### What you have to do
Look through the entries below and say how many lines contain the string "estimate". Give the number only.

### Supplied entries
DFT results

Q: What does PBE0-D3(BJ) give for the gas-phase reaction MoOBr2 → MoOBr + Br (remark: not checked against measurements)?
A: The enthalpy of reaction at 298 K is 368.3 kJ/mol and the Δ_rS(298 K, 1 bar) is 131 J/(mol K).

Q: What does DFT (r2SCAN) give for the basal 30° Shockley partial in AlN (P63mc) (Burgers vector 1/3⟨1-100⟩, line along ⟨11-20⟩, glide plane (0001), core structure: shuffle set, without the glide set's core column, dipole array with cores 14 Å apart) (remark: this method missed its lab check)?
A: The mean dislocation core energy difference from the lowest r2SCAN structure, averaged over Al and N cores is 0.734 eV/Å.

Q: What does r²SCAN+rVV10 give for the etch step (*O)3Si(OH) + HF(g) → (*O)2SiF(OH) + *OH (HF breaking the Si-O back bond) on trimethylsilylated amorphous SiO2 (2.1 OSi(CH3)3 nm⁻², 2.1 OH nm⁻²) (Si center with Si-O distances of 1.60, 1.61, 1.62 and 1.65 Å before reaction, 1.60 Å bond cleaved, 1.45 nm² simulation cell) (remark: one patch of a glass that a learned potential made; one site of one small amorphous model)?
A: The vacuum-referenced highest occupied eigenvalue of the slab prior to the step is -7.00 eV, the slab LUMO energy vs. vacuum before the reaction step is -1.40 eV, the transition-state shift in the cell's outward dipole moment, referenced to the surface before the step is 0.00 e Å and the Hirshfeld atomic charge q(Si) of the reacting atom at the TS is 0.55 e.

Task: estimate the ωB97M-V//PBE0-D3(BJ) result for the gas-phase reaction P(iPr)3 → PH(iPr)2 + propene (remark: not checked against measurements).
Answer: enthalpy of reaction at 298 K 89.8 kJ/mol, reaction Gibbs free energy at 298 K and 1 bar 33 kJ/mol, reaction Gibbs free energy at 500 K and 1 bar -5 kJ/mol and reaction Gibbs free energy at 700 K and 1 bar -43 kJ/mol

Task: estimate the r²SCAN+rVV10 result for one H2O molecule in porous organosilicate glass (SiCOH) with two methyl groups to three Si (modelled as Si27C18O45H54) (at one cell's bottleneck, centred 2.62 Å from the nearest atom of the undisturbed glass, closest contact H to H 2.50 Å) (remark: the glass is a bond-switching model; one of the path's saddles is unconfirmed, so the barrier may be too low).
Answer: jump distance 3.1 Å, maximum host-atom displacement between the endpoints of the migration step 0.2 Å, E_TS − E(shallower site) for that single hop at coarser settings 0.01 eV and diffusion barrier of that individual hop from its more stable site, with coarser settings 0.13 eV

Q: What does PBE0-D3(BJ)//ωB97X-D3(BJ) give for the gas-phase dissociative ionization e⁻ + Ir(EtCp)(C2H4)2 → Ir(EtCp)(C2H4) + C2H4⁺ + 2 e⁻ (remark: not checked against measurements)?
A: The minimum energy thermochemically required for the reaction at 0 K is 12.38 eV.

Q: What does HSE06 ΔSCF on r²SCAN+rVV10 geometries give for a Cl atom (bonded to Al; accepting 2 H bonds from O) of intact adsorbed AlMe2Cl on am-Al2O3 with a surface OH concentration of 7.2 per nm² (coverage 0.90 × 10¹⁴ cm⁻²) (remark: not checked against measurements; one small patch, and a learned potential made the glass; the surface is metastable, as it has a lower form; a bond of the surface opens)?
A: The core-level Cl 2p3/2 binding-energy shift (relative to Cl bonded to Al in gaseous AlMe2Cl) is -1.39 eV.

Q: What does B2GP-PLYP-D3(BJ)//ωB97X-D3(BJ) give for the electron-induced dipolar dissociation of gaseous IrCl3 into Cl⁻ and IrCl2⁺ (remark: not checked against measurements)?
A: The minimum energy thermochemically required for the reaction at 0 K is 8.87 eV.

Task: estimate the HSE06 on r²SCAN geometries result for a Zn atom (bonded to 4 O; 2.91 Å from the defect) at interstitial H (charge -1; as a hydroxyl; nearest metals Ga at 2.4 Å, Zn at 2.4 Å, Zn at 2.6 Å, Zn at 2.7 Å and Zn at 2.9 Å) in amorphous In-Ga-Zn-O (In:Ga:Zn = 2:1:2) (remark: such values missed their lab check; a learned potential made the glass; metals trap two of the electrons, and in HSE06 such forms are almost never as stable as charge +1; includes a lasting rearrangement of the glass).
Answer: ⁶⁷Zn NQCC (C_Q) -20.5 MHz

Q: What does PBE0-D3(BJ) give for the gas-phase reaction BiH2(NiPr2) → BiH3 + iPrN=CMe2 (remark: not checked against measurements)?
A: The enthalpy of reaction at 298 K is 37.0 kJ/mol and the entropy change of the reaction at 298 K and 1 bar is 172 J/(mol K).

Q: What does HSE06 on r²SCAN geometries give for a Zn atom (bonded to 4 O; 3.19 Å from the defect) at interstitial H (charge -1; as a hydroxyl; nearest metals Zn at 2.5 Å, Zn at 2.5 Å, Zn at 2.7 Å, In at 2.9 Å and Zn at 3.1 Å) in non-crystalline In-Zn oxide of metal composition In:Zn = 1:2 (remark: such values missed their lab check; a learned potential made the glass; it may ionize in a larger cell; metals trap two of the electrons, and in HSE06 such forms are almost never as stable as charge +1; includes a lasting rearrangement of the glass)?
A: The ⁶⁷Zn NQCC (C_Q) is 28.5 MHz.

Task: estimate the scalar-relativistic r²SCAN result for an isolated neutral Cl–Nb atom pair (lowest of the calculated electronic states).
Answer: ΔE from the lowest to the next-lowest electronic configuration found at R = 0.35 Å 0.09 eV, ΔE from the lowest to the next-lowest electronic configuration found at R = 0.4 Å 0.35 eV, ΔE from the lowest to the next-lowest electronic configuration found at R = 0.45 Å 0.45 eV, ΔE from the lowest to the next-lowest electronic configuration found at R = 0.5 Å 0.32 eV, ΔE from the lowest to the next-lowest electronic configuration found at R = 0.6 Å 0.37 eV and ΔE from the lowest to the next-lowest electronic configuration found at R = 0.7 Å 0.90 eV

crystal	case	method	remark	result
the aqueous oxidation of the Si-H bond of SiH3-H by HO2⁻	3 further explicit waters, etchant at 1 mol/L, multistep oxidation	ωB97M-V/SMD//B3LYP-D4	this method missed its lab check; the change with temperature is unreliable	Gibbs energy barrier at 80 °C (largest rise from the reactants or any minimum reached first) 90.0 kJ/mol; log10 of the Eyring rate per bond in s⁻¹ (80 °C, 1 mol/L of etchant) -0.4
the aqueous cleavage of the Si-O bond of Si(OH)3-OSi(OH)3 (a cluster model of SiO2) by HF2⁻	2 further explicit waters, etchant at 1 mol/L, associative path	ωB97M-V/SMD//B3LYP-D4	this method missed its lab check; the change with temperature is unreliable	Gibbs energy barrier at 80 °C (largest rise from the reactants or any minimum reached first) 43.9 kJ/mol; log10 of the Eyring rate per bond in s⁻¹ (80 °C, 1 mol/L of etchant) 6.4
the aqueous cleavage of the Si-O bond of Si(OSiH3)(OH)F-OSiH3 (a cluster model of SiO2) by H3PO4	3 further explicit waters, etchant at 1 mol/L, associative path	ωB97M-V/SMD//B3LYP-D4	this method missed its lab check; the change with temperature is unreliable	Gibbs energy barrier at 80 °C (largest rise from the reactants or any minimum reached first) 66.8 kJ/mol; log10 of the Eyring rate per bond in s⁻¹ (80 °C, 1 mol/L of etchant) 3.0; Gibbs energy barrier at 160 °C (largest rise from the reactants or any minimum reached first) 85.6 kJ/mol; log10 of the Eyring rate per bond in s⁻¹ (160 °C, 1 mol/L of etchant) 2.6
reaction of the OH⁻ anion with GeH3–SiH3 (model compound for SiGe) that cleaves the Ge–Si linkage in water	microsolvated by 3 additional H2O, c(etchant) = 1 mol/L, direct path without an adduct	ωB97M-V/SMD//B3LYP-D4	this method missed its lab check; the change with temperature is unreliable; ωB97M-V's barriers for Ge and SiGe are far above those from measured etch rates	Gibbs energy barrier at 80 °C (largest rise from the reactants or any minimum reached first) 121.4 kJ/mol; log10 of the Eyring rate per bond in s⁻¹ (80 °C, 1 mol/L of etchant) -5.1
acidic Al–As hydrolysis (cluster: AlCl2(H2O)-AsH2, model for: AlAs, etchant: aq. H3O⁺)	explicit solvation by 3 extra waters, 1 molar etchant, hydrolytic mechanism	ωB97M-V/SMD//B3LYP-D4	this method missed its lab check; the change with temperature is unreliable; the metal has fewer neighbors than in many solids, so may react far more easily than its film; the metal may hold too few waters; ωB97M-V's barriers on metals are below measured ones	Gibbs energy barrier at 80 °C (largest rise from the reactants or any minimum reached first) 56.7 kJ/mol; log10 of the Eyring rate per bond in s⁻¹ (80 °C, 1 mol/L of etchant) 4.5; Gibbs energy barrier at 160 °C (largest rise from the reactants or any minimum reached first) 73.1 kJ/mol; log10 of the Eyring rate per bond in s⁻¹ (160 °C, 1 mol/L of etchant) 4.1
F⁻-induced Sn–O bond scission in the SnO2 model cluster Sn(OH)2F-OSn(OH)3 in water	with 3 extra explicit water molecules and 1 M etchant, route where the new group first attaches to the metal	ωB97M-V/SMD//B3LYP-D4	this method missed its lab check; the change with temperature is unreliable; the metal has fewer neighbors than in many solids, so may react far more easily than its film; the metal may hold too few waters; ωB97M-V's barriers on metals are below measured ones; forms with a further bridge, which can be much lower, were left out	Gibbs energy barrier at 80 °C (largest rise from the reactants or any minimum reached first) 52.1 kJ/mol; log10 of the Eyring rate per bond in s⁻¹ (80 °C, 1 mol/L of etchant) 5.2
reaction of the OH⁻ anion with Ge(SiH3)F2–SiH3 (model compound for SiGe) that cleaves the Ge–Si linkage in water	associative pathway, 3 additional explicit waters, etchant concentration 1 mol/L	ωB97M-V/SMD//B3LYP-D4	this method missed its lab check; the change with temperature is unreliable; ωB97M-V's barriers for Ge and SiGe are far above those from measured etch rates	Gibbs energy barrier at 80 °C (largest rise from the reactants or any minimum reached first) 118.6 kJ/mol; log10 of the Eyring rate per bond in s⁻¹ (80 °C, 1 mol/L of etchant) -4.7
H3PO4-mediated Ge–O bond scission in the GeO2 model cluster GeCl3-OGeH3 in water	associative pathway, 3 additional explicit waters, etchant concentration 1 mol/L	ωB97M-V/SMD//B3LYP-D4	this method missed its lab check; the change with temperature is unreliable	Gibbs energy barrier at 80 °C (largest rise from the reactants or any minimum reached first) 70.4 kJ/mol; log10 of the Eyring rate per bond in s⁻¹ (80 °C, 1 mol/L of etchant) 2.4; Gibbs energy barrier at 160 °C (largest rise from the reactants or any minimum reached first) 88.7 kJ/mol; log10 of the Eyring rate per bond in s⁻¹ (160 °C, 1 mol/L of etchant) 2.3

At the HISS+SOC level, IrRuPt8Ni2Si8 (#6) shows a density of states N(E) averaged over approximately E_F ± 0.4 eV of 0.299 states/eV per atom. According to HSE06, TaWMo4Al2 (#166) has a density of states N(E) averaged over approximately E_F ± 0.4 eV of 0.789 states/eV per atom. According to PBEsol, Pb substituting for Y in ThSi2-type YSi2 (I41/amd) (1 in 10) has a density of states N(E) averaged over approximately E_F ± 0.4 eV of 0.431 states/eV per atom. At the HSE06 level, TiRh4Zn2Ge (P4/mmm) shows a density of states N(E) averaged over approximately E_F ± 0.4 eV of 0.230 states/eV per atom. According to r2SCAN, YMn7O12 (#204) (remark: not the ground state) has a density of states N(E) averaged over approximately E_F ± 0.4 eV of 0.162 states/eV per atom, an electron spin polarization in an energy window around E_F of 99.43 % and a maximum site-projected spin moment of 3.620 Bohr magnetons. At the PBEsol level, a Zr_Sc center (14-fold site) in Sc4PtCu2Ga (#166) (sublattice concentration 1/16) shows a density of states N(E) averaged over approximately E_F ± 0.4 eV of 0.705 states/eV per atom. At the PBEsol level, a Fe_Mn center in SrMnP (#129) (sublattice concentration 1/8) shows a density of states N(E) averaged over approximately E_F ± 0.4 eV of 0.727 states/eV per atom, an electron spin polarization in an energy window around E_F of -31.05 % and a maximum site-projected spin moment of 1.613 Bohr magnetons. According to HSE06, a neutral V_Au center (next to 8 Au, 2 Ga and 2 Zn) in Au6ZnGa (#12) (32 atoms per supercell) (remark: doubtful) has a density of states N(E) averaged over approximately E_F ± 0.4 eV of 0.224 states/eV per atom. At the r²SCAN+D3(BJ) level, HfTiSSe2Te (Pm) shows a density of states N(E) averaged over approximately E_F ± 0.4 eV of 0.233 states/eV per atom and a mixing energy relative to Hf2SSe2Te and Ti2SSe2Te in the Pm structure of 3.512 meV per atom. At the r2SCAN level, a Sc_Rh center in PdRhSe3 (#148) (sublattice concentration 1/6) shows a density of states N(E) averaged over approximately E_F ± 0.4 eV of 0.527 states/eV per atom. At the HSE06 level, a neutral W_Mo center (site 2 of 3) in Ta2W2Mo3P7 (#156) (56 atoms per supercell) (remark: doubtful) shows a density of states N(E) averaged over approximately E_F ± 0.4 eV of 0.279 states/eV per atom. According to HSEsol, a neutral La_i center in LaPtSb (#186) (24 atoms per supercell) has a density of states N(E) averaged over approximately E_F ± 0.4 eV of 0.349 states/eV per atom. According to r2SCAN, Ta16Cu2Au2Al3Ga (#97) has a density of states N(E) averaged over approximately E_F ± 0.4 eV of 0.615 states/eV per atom and a mixing energy relative to Ta8CuAuGa2 and Ta8CuAuAl2 in the P422 structure of -5.100 meV per atom. According to AM05, a neutral V_Ba center in Ba2SnBiO6 (#225) (40 atoms per supercell) (remark: doubtful) has a density of states N(E) averaged over approximately E_F ± 0.4 eV of 0.085 states/eV per atom. According to HSE06, a Ni_Cu center in Sr2Pt4CuAl3 (#115) (sublattice concentration 1/4) has a density of states N(E) averaged over approximately E_F ± 0.4 eV of 0.382 states/eV per atom. According to PBEsol, MgYHgIn (#44) has a density of states N(E) averaged over approximately E_F ± 0.4 eV of 0.327 states/eV per atom. At the rMS-RPBEl level, Zr5Al (#189) shows a density of states N(E) averaged over approximately E_F ± 0.4 eV of 0.935 states/eV per atom. According to HSE06, a Hf_Zr center (next to 1 N) in Zr2Nb2CN (#99) (doped with 5.56% hafnium) has a density of states N(E) averaged over approximately E_F ± 0.4 eV of 0.422 states/eV per atom. According to HSE06, 1T-PtTe2 has a density of states N(E) averaged over approximately E_F ± 0.4 eV of 0.298 states/eV per atom. At the MS-PBEl level, SrCaRu2O6 (#38) shows a density of states N(E) averaged over approximately E_F ± 0.4 eV of 0.606 states/eV per atom. According to HSE06, Hf4GaAsN2 (#187) has a density of states N(E) averaged over approximately E_F ± 0.4 eV of 0.250 states/eV per atom. According to OFR2, Mg3La4Y (#123) has a density of states N(E) averaged over approximately E_F ± 0.4 eV of 1.242 states/eV per atom. According to MS-PBEl, Ta2NbSe3 (#155) has a density of states N(E) averaged over approximately E_F ± 0.4 eV of 0.688 states/eV per atom. According to PBEsol, a sheet of Hf3ZrTiSe9Cl (far pair) has a density of states N(E) averaged over approximately E_F ± 0.4 eV of 0.349 states/eV per atom and an energy of the pair relative to the two isolated defects of 0.127 eV. According to PBEsol, Mg9InSn2 (#123) (remark: doubtful) has a density of states N(E) averaged over approximately E_F ± 0.4 eV of 0.362 states/eV per atom. According to HISS, In substituting for Ti in Ti2GaN (P63/mmc) (25% In) has a density of states N(E) averaged over approximately E_F ± 0.4 eV of 0.303 states/eV per atom. At the vdW-DF-cx level, a Na_Cr center in C15 NbCr2 (#227) (sublattice concentration 1/16) shows a density of states N(E) averaged over approximately E_F ± 0.4 eV of 0.948 states/eV per atom. According to r2SCAN, a neutral C vacancy (site 1 of 3) in Ti3V3C5N (P4/mmm) (48-atom cell) (remark: doubtful) has a density of states N(E) averaged over approximately E_F ± 0.4 eV of 0.427 states/eV per atom, an electron spin polarization in an energy window around E_F of 1.45 %, a total spin moment per cell of 0.555 Bohr magnetons and a maximum site-projected spin moment of 0.939 Bohr magnetons. According to PBEsol, a neutral Pd_Ag center in PtPdAgAl (#99) (32 atoms per supercell) has a density of states N(E) averaged over approximately E_F ± 0.4 eV of 0.287 states/eV per atom. According to r²SCAN+SOC, a neutral Mg_Sr center (14-fold site) in Sr3Mg4Au4 (#71) (33 atoms per supercell) has a density of states N(E) averaged over approximately E_F ± 0.4 eV of 0.443 states/eV per atom. At the r2SCAN level, a neutral Pt_Ta center in Ta4FePt (#124) (24 atoms per supercell) shows a density of states N(E) averaged over approximately E_F ± 0.4 eV of 0.821 states/eV per atom. According to HISS, a neutral V_Ni center in SrNi2Si2 (#139) (25 atoms per supercell) has a density of states N(E) averaged over approximately E_F ± 0.4 eV of 0.388 states/eV per atom.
PBE+U+D3(BJ) predicts that Cu2CdSnO4 [C2/m] (-0.75% biaxial strain in the (001) plane) has an E_strain of 1.008 meV/atom and an avg. in-plane stress (+ = tension) of -1.452 GPa. Tersoff (force field) gives Ge3Si5 [P3m1] ((0001) plane strained biaxially by -1%) an E_strain of 2.653 meV/atom and an avg. in-plane stress (+ = tension) of -2.078 GPa. DFT (PBE) predicts that C [Fd-3m] ((001) in-plane biaxial strain of +3.6%, no out-of-plane cell relaxation) has an E_strain of 49.59 meV/atom and an avg. in-plane stress (+ = tension) of 35.28 GPa. DFT (PBEsol) predicts that gallium aluminum phosphide (Ga2AlP3) [Cc] (+0.75% uniaxial deformation along [001]) has an E_strain of 0.446 meV/atom and a σ_uniaxial (tensile > 0) of 0.994 GPa. GFN1-xTB (tight binding) gives rutile TiO2 [P42/mnm] ((001) plane strained biaxially by +0.75%) an E_strain of 0.733 meV/atom and an avg. in-plane stress (+ = tension) of 1.686 GPa. PET-OMat-S (machine-learned potential) gives strontium hafnium titanium oxide (Sr2HfTiO6) [Pmm2] ((010) plane strained biaxially by +3%) an E_strain of 17.40 meV/atom and an avg. in-plane stress (+ = tension) of 6.285 GPa. CHGNet 0.3.0 (machine-learned potential) gives RhCo intermetallic [R-3m] (-1% uniaxial deformation along [1-100]) an E_strain of 0.544 meV/atom and a σ_uniaxial (tensile > 0) of -1.338 GPa. bond-order (force field) predicts that zinc telluride (ZnTe) ((110) plane strained biaxially by +1.5%) has an E_strain of 3.462 meV/atom and an avg. in-plane stress (+ = tension) of 1.323 GPa. rev-vdW-DF2 predicts that PbGeSSe [Pm] ((001) in-plane biaxial strain of +2.4%, no out-of-plane cell relaxation) has an E_strain of 7.917 meV/atom and an avg. in-plane stress (+ = tension) of 2.058 GPa. EAM (force field) gives CoPtPdNi intermetallic [Cmmm] (uniaxial [001] strain of +1.5%, laterally clamped) an E_strain of 2.703 meV/atom and a σ_uniaxial (tensile > 0) of 4.395 GPa. Stillinger-Weber (force field) predicts that gallium nitride (GaN) (+1.2% uniaxial deformation along [1-100]) has an E_strain of 1.451 meV/atom and a σ_uniaxial (tensile > 0) of 3.388 GPa. DFT (PBEsol) predicts that γ-Li3VO4 (-1.5% uniaxial deformation along [001]) has an E_strain of 0.528 meV/atom and a σ_uniaxial (tensile > 0) of -0.752 GPa. PET-OMat-S (machine-learned potential) gives TbCuIn [P-62m] (-0.75% biaxial strain in the (0001) plane) an E_strain of 0.819 meV/atom and an avg. in-plane stress (+ = tension) of -0.810 GPa. PET-OMat-S+D3(BJ) (machine-learned potential) gives magnesium zinc oxide (MgZnO2) [Cm] ((001) in-plane biaxial strain of +3%, no out-of-plane cell relaxation) an E_strain of 17.92 meV/atom and an avg. in-plane stress (+ = tension) of 7.524 GPa. CHGNet 0.3.0 (machine-learned potential) predicts that 2H-SiC [P63mc] ((10-10) plane strained biaxially by -0.75%) has an E_strain of 0.924 meV/atom and an avg. in-plane stress (+ = tension) of -1.793 GPa. SevenNet-0 (machine-learned potential) gives CoAg intermetallic [P-6m2] (-3.6% uniaxial deformation along [11-20]) an E_strain of 11.15 meV/atom and a σ_uniaxial (tensile > 0) of -7.525 GPa. MEAM (force field) gives MnCoNi2 intermetallic [Pmmm] (-1% uniaxial deformation along [100]) an E_strain of 0.756 meV/atom and a σ_uniaxial (tensile > 0) of -2.175 GPa. GFN1-xTB (tight binding) gives MoSSe [P-6m2] ((0001) in-plane biaxial strain of +2%, no out-of-plane cell relaxation) (remark: doubtful: it relaxed to a cell whose proportions differ from the given one's by over 8%) an E_strain of 7.938 meV/atom and an avg. in-plane stress (+ = tension) of 3.222 GPa. GFN1-xTB (tight binding) predicts that indium gallium phosphide (InGa5P6) [Cm] (+1.2% shear, axes [100] and [001]) has an E_strain of 0.324 meV/atom and a shearing stress (τ) of 0.375 GPa. DFT (PBEsol) predicts that Ge2SeTe [Cm] (+2.4% shear, axes [100] and [010]) (remark: doubtful: a label or description may not fit the structure that was computed) has an E_strain of 1.038 meV/atom and a shearing stress (τ) of 0.595 GPa. PET-OMat-S (machine-learned potential) predicts that HgMnSSe [Cm] ((001) plane strained biaxially by +4.5%) (remark: doubtful) has an E_strain of 24.89 meV/atom and an avg. in-plane stress (+ = tension) of 3.230 GPa. PBE+D3(BJ) gives HfZrS2Se2 [P-3m1] (+2% uniaxial deformation along [1-100]) an E_strain of 3.330 meV/atom and a σ_uniaxial (tensile > 0) of 2.366 GPa. PET-MAD-S 1.6+D3(BJ) (machine-learned potential) predicts that SeS2 [C2] ((010) plane strained biaxially by -2%) (remark: doubtful: it relaxed to a cell whose proportions differ from the given one's by over 8%) has an E_strain of 2.790 meV/atom and an avg. in-plane stress (+ = tension) of -0.932 GPa. Stillinger-Weber (force field) predicts that CdZnSe2 [P63mc] (+3% biaxial strain in the (0001) plane, other dimensions held) has an E_strain of 20.95 meV/atom and an avg. in-plane stress (+ = tension) of 4.229 GPa.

### Response area
4